■ What the exercise asks ■
Count the lines below containing "average". Number only.

■ Records shown ■
____________________
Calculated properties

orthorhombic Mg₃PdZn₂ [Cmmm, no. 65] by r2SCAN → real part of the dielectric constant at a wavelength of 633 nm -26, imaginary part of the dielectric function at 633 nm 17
____________________
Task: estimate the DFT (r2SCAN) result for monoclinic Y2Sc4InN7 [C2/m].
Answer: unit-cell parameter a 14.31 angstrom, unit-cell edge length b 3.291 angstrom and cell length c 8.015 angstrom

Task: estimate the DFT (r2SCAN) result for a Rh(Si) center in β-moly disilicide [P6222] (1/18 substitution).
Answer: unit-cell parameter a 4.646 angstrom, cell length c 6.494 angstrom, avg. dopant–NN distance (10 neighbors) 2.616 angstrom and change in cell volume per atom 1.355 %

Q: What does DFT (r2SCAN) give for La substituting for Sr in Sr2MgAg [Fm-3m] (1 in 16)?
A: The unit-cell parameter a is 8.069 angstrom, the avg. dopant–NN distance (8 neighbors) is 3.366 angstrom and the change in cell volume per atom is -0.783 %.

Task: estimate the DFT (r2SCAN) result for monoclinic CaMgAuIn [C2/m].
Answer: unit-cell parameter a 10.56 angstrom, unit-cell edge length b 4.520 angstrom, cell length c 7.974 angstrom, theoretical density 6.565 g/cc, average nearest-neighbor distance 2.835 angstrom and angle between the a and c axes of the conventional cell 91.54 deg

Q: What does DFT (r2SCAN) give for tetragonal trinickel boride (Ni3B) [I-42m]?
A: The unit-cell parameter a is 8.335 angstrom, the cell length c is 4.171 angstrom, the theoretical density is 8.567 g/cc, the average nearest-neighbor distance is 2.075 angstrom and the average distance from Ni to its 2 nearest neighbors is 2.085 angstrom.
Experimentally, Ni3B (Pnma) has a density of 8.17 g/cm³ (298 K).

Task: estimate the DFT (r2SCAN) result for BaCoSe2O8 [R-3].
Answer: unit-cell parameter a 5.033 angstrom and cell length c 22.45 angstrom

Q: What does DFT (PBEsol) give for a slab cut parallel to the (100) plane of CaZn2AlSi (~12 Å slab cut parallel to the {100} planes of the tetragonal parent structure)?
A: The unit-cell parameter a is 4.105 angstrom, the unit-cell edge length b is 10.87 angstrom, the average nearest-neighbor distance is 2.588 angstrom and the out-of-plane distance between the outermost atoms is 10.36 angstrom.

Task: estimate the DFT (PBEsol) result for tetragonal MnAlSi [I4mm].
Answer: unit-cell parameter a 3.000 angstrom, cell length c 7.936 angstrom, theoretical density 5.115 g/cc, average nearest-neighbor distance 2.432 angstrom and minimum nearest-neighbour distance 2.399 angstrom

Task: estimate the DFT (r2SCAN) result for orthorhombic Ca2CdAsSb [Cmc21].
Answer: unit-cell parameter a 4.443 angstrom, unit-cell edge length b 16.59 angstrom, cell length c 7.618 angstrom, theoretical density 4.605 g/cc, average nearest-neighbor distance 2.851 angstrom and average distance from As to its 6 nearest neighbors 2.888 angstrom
____________________
■ Problem solution ■
5